## [WHAT THE EXERCISE ASKS]
Output the records that follow, with every character intact.

-- Opening Marker --

Computed values

Q: What does r2SCAN+U give for spinel MnFe₂O₄?
A: The shear modulus is 65 GPa and the Young's modulus is 173 GPa.

Task: estimate the r2SCAN+rVV10 result for La₂RuIn₈ (P4/mmm).
Answer: shear modulus 43 GPa and Young's modulus 106 GPa

Task: estimate the r2SCAN+rVV10 result for ZnPbSb₂ (I4̄2d).
Answer: shear modulus 21 GPa and Young's modulus 54 GPa

Task: estimate the r²SCAN result for Hf3Fe8Al (R3m).
Answer: shear modulus 88 GPa and Young's modulus 222 GPa

Q: What does r²SCAN give for NbPd2 (Immm)?
A: The shear modulus is 80 GPa and the Young's modulus is 214 GPa.

Q: What does GGA-PBEsol give for ThB₂C (R3̄m)?
A: The shear modulus is 131 GPa and the Young's modulus is 319 GPa.

Task: estimate the r2SCAN+rVV10 result for Sr₂Ca₂Bi₂O (I4/mmm).
Answer: shear modulus 33 GPa and Young's modulus 81 GPa

Q: What does r²SCAN give for ZrAuAl₂ (P4/mmm)?
A: The shear modulus is 69 GPa and the Young's modulus is 176 GPa.

Task: estimate the r2SCAN+rVV10 result for Zr2Au3 (P4/nmm).
Answer: shear modulus 57 GPa and Young's modulus 154 GPa

Q: What does r²SCAN give for La₃Ga₅SnO₁₄ (P321)?
A: The shear modulus is 47 GPa and the Young's modulus is 127 GPa.

Q: What does r²SCAN give for La₂AlN₃ (C2/c)?
A: The shear modulus is 66 GPa and the Young's modulus is 170 GPa.

Task: estimate the r2SCAN+rVV10 result for rocksalt YTe (Fm3̄m).
Answer: shear modulus 27 GPa and Young's modulus 71 GPa

Q: What does r²SCAN give for CsYF4 (Cmcm)?
A: The shear modulus is 15 GPa and the Young's modulus is 40 GPa.

Task: estimate the r²SCAN result for La3BiO7 (Cmcm).
Answer: shear modulus 65 GPa and Young's modulus 167 GPa

Q: What does r²SCAN give for Pd23HgSb12Te12 (R3)?
A: The shear modulus is 26 GPa and the Young's modulus is 72 GPa.

Task: estimate the r²SCAN result for PbIn2S4 (Pnma).
Answer: shear modulus 28 GPa and Young's modulus 74 GPa

Q: What does r2SCAN+rVV10 give for CsLaZnTe3 (Cmcm)?
A: The shear modulus is 11 GPa and the Young's modulus is 27 GPa.

Task: estimate the r²SCAN result for CaZr₄O₉ (C2/m).
Answer: shear modulus 58 GPa and Young's modulus 156 GPa

Q: What does r²SCAN give for Y₂PdAl (P4/mmm)?
A: The shear modulus is 31 GPa and the Young's modulus is 82 GPa.

Task: estimate the r²SCAN result for Ag2Zn2Al (C2/c).
Answer: shear modulus 43 GPa and Young's modulus 113 GPa

Q: What does r2SCAN+rVV10 give for ReSb7Te16F48 (P1)?
A: The shear modulus is 6 GPa and the Young's modulus is 18 GPa.

Task: estimate the r2SCAN+rVV10 result for N₂SeS₂O₂ (C2/c).
Answer: shear modulus 6 GPa and Young's modulus 16 GPa

Q: What does r2SCAN+rVV10 give for Ga₂SiSe (I4̄2d)?
A: The shear modulus is 38 GPa and the Young's modulus is 96 GPa.

Task: estimate the r²SCAN result for LiCu7Sb8F48 (Fm-3m).
Answer: shear modulus 16 GPa and Young's modulus 44 GPa

Q: What does r²SCAN give for Mn₂Pd₄AlSn (P4/mmm)?
A: The shear modulus is 41 GPa and the Young's modulus is 112 GPa.

Task: estimate the GGA-PBEsol result for ThRh₄B₄ (P4₂/nmc).
Answer: shear modulus 104 GPa and Young's modulus 275 GPa

Task: estimate the r²SCAN result for MnCo2Sn3 (Cmmm).
Answer: shear modulus 59 GPa and Young's modulus 147 GPa

Task: estimate the r²SCAN result for Fe₆Ga₂C (P4/mmm).
Answer: shear modulus 64 GPa and Young's modulus 170 GPa

Q: What does r2SCAN+rVV10 give for KAuI₃ (P2₁/c)?
A: The shear modulus is 6 GPa and the Young's modulus is 17 GPa.

Q: What does r²SCAN give for Ca₂GaSn (Amm2)?
A: The shear modulus is 32 GPa and the Young's modulus is 76 GPa.

Task: estimate the r²SCAN result for Ca₃In₂As₄ (Pnnm).
Answer: shear modulus 32 GPa and Young's modulus 79 GPa

Task: estimate the r²SCAN result for Cu₂ZnIn₂S₅ (C222₁).
Answer: shear modulus 29 GPa and Young's modulus 77 GPa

-- Closing Marker --

## [REPLY]
Computed values

Q: What does r2SCAN+U give for spinel MnFe₂O₄?
A: The shear modulus is 65 GPa and the Young's modulus is 173 GPa.

Task: estimate the r2SCAN+rVV10 result for La₂RuIn₈ (P4/mmm).
Answer: shear modulus 43 GPa and Young's modulus 106 GPa

Task: estimate the r2SCAN+rVV10 result for ZnPbSb₂ (I4̄2d).
Answer: shear modulus 21 GPa and Young's modulus 54 GPa

Task: estimate the r²SCAN result for Hf3Fe8Al (R3m).
Answer: shear modulus 88 GPa and Young's modulus 222 GPa

Q: What does r²SCAN give for NbPd2 (Immm)?
A: The shear modulus is 80 GPa and the Young's modulus is 214 GPa.

Q: What does GGA-PBEsol give for ThB₂C (R3̄m)?
A: The shear modulus is 131 GPa and the Young's modulus is 319 GPa.

Task: estimate the r2SCAN+rVV10 result for Sr₂Ca₂Bi₂O (I4/mmm).
Answer: shear modulus 33 GPa and Young's modulus 81 GPa

Q: What does r²SCAN give for ZrAuAl₂ (P4/mmm)?
A: The shear modulus is 69 GPa and the Young's modulus is 176 GPa.

Task: estimate the r2SCAN+rVV10 result for Zr2Au3 (P4/nmm).
Answer: shear modulus 57 GPa and Young's modulus 154 GPa

Q: What does r²SCAN give for La₃Ga₅SnO₁₄ (P321)?
A: The shear modulus is 47 GPa and the Young's modulus is 127 GPa.

Q: What does r²SCAN give for La₂AlN₃ (C2/c)?
A: The shear modulus is 66 GPa and the Young's modulus is 170 GPa.

Task: estimate the r2SCAN+rVV10 result for rocksalt YTe (Fm3̄m).
Answer: shear modulus 27 GPa and Young's modulus 71 GPa

Q: What does r²SCAN give for CsYF4 (Cmcm)?
A: The shear modulus is 15 GPa and the Young's modulus is 40 GPa.

Task: estimate the r²SCAN result for La3BiO7 (Cmcm).
Answer: shear modulus 65 GPa and Young's modulus 167 GPa

Q: What does r²SCAN give for Pd23HgSb12Te12 (R3)?
A: The shear modulus is 26 GPa and the Young's modulus is 72 GPa.

Task: estimate the r²SCAN result for PbIn2S4 (Pnma).
Answer: shear modulus 28 GPa and Young's modulus 74 GPa

Q: What does r2SCAN+rVV10 give for CsLaZnTe3 (Cmcm)?
A: The shear modulus is 11 GPa and the Young's modulus is 27 GPa.

Task: estimate the r²SCAN result for CaZr₄O₉ (C2/m).
Answer: shear modulus 58 GPa and Young's modulus 156 GPa

Q: What does r²SCAN give for Y₂PdAl (P4/mmm)?
A: The shear modulus is 31 GPa and the Young's modulus is 82 GPa.

Task: estimate the r²SCAN result for Ag2Zn2Al (C2/c).
Answer: shear modulus 43 GPa and Young's modulus 113 GPa

Q: What does r2SCAN+rVV10 give for ReSb7Te16F48 (P1)?
A: The shear modulus is 6 GPa and the Young's modulus is 18 GPa.

Task: estimate the r2SCAN+rVV10 result for N₂SeS₂O₂ (C2/c).
Answer: shear modulus 6 GPa and Young's modulus 16 GPa

Q: What does r2SCAN+rVV10 give for Ga₂SiSe (I4̄2d)?
A: The shear modulus is 38 GPa and the Young's modulus is 96 GPa.

Task: estimate the r²SCAN result for LiCu7Sb8F48 (Fm-3m).
Answer: shear modulus 16 GPa and Young's modulus 44 GPa

Q: What does r²SCAN give for Mn₂Pd₄AlSn (P4/mmm)?
A: The shear modulus is 41 GPa and the Young's modulus is 112 GPa.

Task: estimate the GGA-PBEsol result for ThRh₄B₄ (P4₂/nmc).
Answer: shear modulus 104 GPa and Young's modulus 275 GPa

Task: estimate the r²SCAN result for MnCo2Sn3 (Cmmm).
Answer: shear modulus 59 GPa and Young's modulus 147 GPa

Task: estimate the r²SCAN result for Fe₆Ga₂C (P4/mmm).
Answer: shear modulus 64 GPa and Young's modulus 170 GPa

Q: What does r2SCAN+rVV10 give for KAuI₃ (P2₁/c)?
A: The shear modulus is 6 GPa and the Young's modulus is 17 GPa.

Q: What does r²SCAN give for Ca₂GaSn (Amm2)?
A: The shear modulus is 32 GPa and the Young's modulus is 76 GPa.

Task: estimate the r²SCAN result for Ca₃In₂As₄ (Pnnm).
Answer: shear modulus 32 GPa and Young's modulus 79 GPa

Task: estimate the r²SCAN result for Cu₂ZnIn₂S₅ (C222₁).
Answer: shear modulus 29 GPa and Young's modulus 77 GPa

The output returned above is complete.